Within the data that follows, set down exactly the lines from the one containing "r2SCAN meta-GGA gives Dy2Ni9Ga8" through the one containing "r²SCAN+rVV10 predicts that BaPtBi", both ends included.

Collected data:
· · ·
r2SCAN meta-GGA predicts that Ag3In8Ga (#89) has a minimum directional plasma frequency of 6.56 eV, a highest Drude plasma frequency along any direction of 6.88 eV, an unscreened plasma frequency along a of 6.88 eV, a plasma frequency along the b axis of 6.88 eV, a Drude plasma frequency for E ∥ c of 6.56 eV and an RMS Fermi velocity vF,rms of 10.49 10⁵ m/s.
r2SCAN meta-GGA gives LiCa3La3Mg6Au8Te6 (#129) a minimum directional plasma frequency of 0.12 eV, a highest Drude plasma frequency along any direction of 4.87 eV, an unscreened plasma frequency along a of 4.87 eV, a plasma frequency along the b axis of 4.87 eV, a Drude plasma frequency for E ∥ c of 0.12 eV and an RMS Fermi velocity vF,rms of 7.16 10⁵ m/s.
r²SCAN+rVV10 gives Li15Mg9Pd11AgSn12 (P3m1) a minimum directional plasma frequency of 5.25 eV, a highest Drude plasma frequency along any direction of 5.86 eV, an unscreened plasma frequency along a of 5.86 eV, a plasma frequency along the b axis of 5.86 eV, a Drude plasma frequency for E ∥ c of 5.25 eV and an RMS Fermi velocity vF,rms of 8.65 10⁵ m/s.
r2SCAN meta-GGA gives Dy2Ni9Ga8 (#166) a minimum directional plasma frequency of 2.17 eV, a highest Drude plasma frequency along any direction of 4.31 eV, an unscreened plasma frequency along a of 2.17 eV, a plasma frequency along the b axis of 2.17 eV, a Drude plasma frequency for E ∥ c of 4.31 eV and an RMS Fermi velocity vF,rms of 3.10 10⁵ m/s.
r²SCAN+rVV10 predicts that W3O6(P2O7) (Pnma) has a minimum directional plasma frequency of 1.36 eV, an ωp,max of 3.10 eV, an RMS Fermi velocity vF,rms of 3.53 10⁵ m/s, a bulk resistivity times mean free path, ρ0λ of 40.3 10⁻¹⁶ Ω m², a (ρλ)_min (best transport axis) of 24.2 10⁻¹⁶ Ω m² and a ρ0λ along the worst transport axis of 81.3 10⁻¹⁶ Ω m².
r2SCAN meta-GGA predicts that D03 Fe3Ni has a minimum directional plasma frequency of 6.73 eV, a highest Drude plasma frequency along any direction of 6.73 eV, an unscreened plasma frequency along a of 6.73 eV, a plasma frequency along the b axis of 6.73 eV, a Drude plasma frequency for E ∥ c of 6.73 eV and an RMS Fermi velocity vF,rms of 5.27 10⁵ m/s.
r²SCAN+rVV10 predicts that BaPtBi (P-6m2) has a minimum directional plasma frequency of 2.33 eV, a highest Drude plasma frequency along any direction of 4.58 eV, an unscreened plasma frequency along a of 4.58 eV, a plasma frequency along the b axis of 4.58 eV, a Drude plasma frequency for E ∥ c of 2.33 eV and an RMS Fermi velocity vF,rms of 5.37 10⁵ m/s.
r2SCAN meta-GGA gives Ti9Ge7 (#121) a minimum directional plasma frequency of 1.47 eV, a highest Drude plasma frequency along any direction of 2.77 eV, an unscreened plasma frequency along a of 1.47 eV, a plasma frequency along the b axis of 1.47 eV, a Drude plasma frequency for E ∥ c of 2.77 eV and an RMS Fermi velocity vF,rms of 2.65 10⁵ m/s.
· · ·
* Task answer *
r2SCAN meta-GGA gives Dy2Ni9Ga8 (#166) a minimum directional plasma frequency of 2.17 eV, a highest Drude plasma frequency along any direction of 4.31 eV, an unscreened plasma frequency along a of 2.17 eV, a plasma frequency along the b axis of 2.17 eV, a Drude plasma frequency for E ∥ c of 4.31 eV and an RMS Fermi velocity vF,rms of 3.10 10⁵ m/s.
r²SCAN+rVV10 predicts that W3O6(P2O7) (Pnma) has a minimum directional plasma frequency of 1.36 eV, an ωp,max of 3.10 eV, an RMS Fermi velocity vF,rms of 3.53 10⁵ m/s, a bulk resistivity times mean free path, ρ0λ of 40.3 10⁻¹⁶ Ω m², a (ρλ)_min (best transport axis) of 24.2 10⁻¹⁶ Ω m² and a ρ0λ along the worst transport axis of 81.3 10⁻¹⁶ Ω m².
r2SCAN meta-GGA predicts that D03 Fe3Ni has a minimum directional plasma frequency of 6.73 eV, a highest Drude plasma frequency along any direction of 6.73 eV, an unscreened plasma frequency along a of 6.73 eV, a plasma frequency along the b axis of 6.73 eV, a Drude plasma frequency for E ∥ c of 6.73 eV and an RMS Fermi velocity vF,rms of 5.27 10⁵ m/s.
r²SCAN+rVV10 predicts that BaPtBi (P-6m2) has a minimum directional plasma frequency of 2.33 eV, a highest Drude plasma frequency along any direction of 4.58 eV, an unscreened plasma frequency along a of 4.58 eV, a plasma frequency along the b axis of 4.58 eV, a Drude plasma frequency for E ∥ c of 2.33 eV and an RMS Fermi velocity vF,rms of 5.37 10⁵ m/s.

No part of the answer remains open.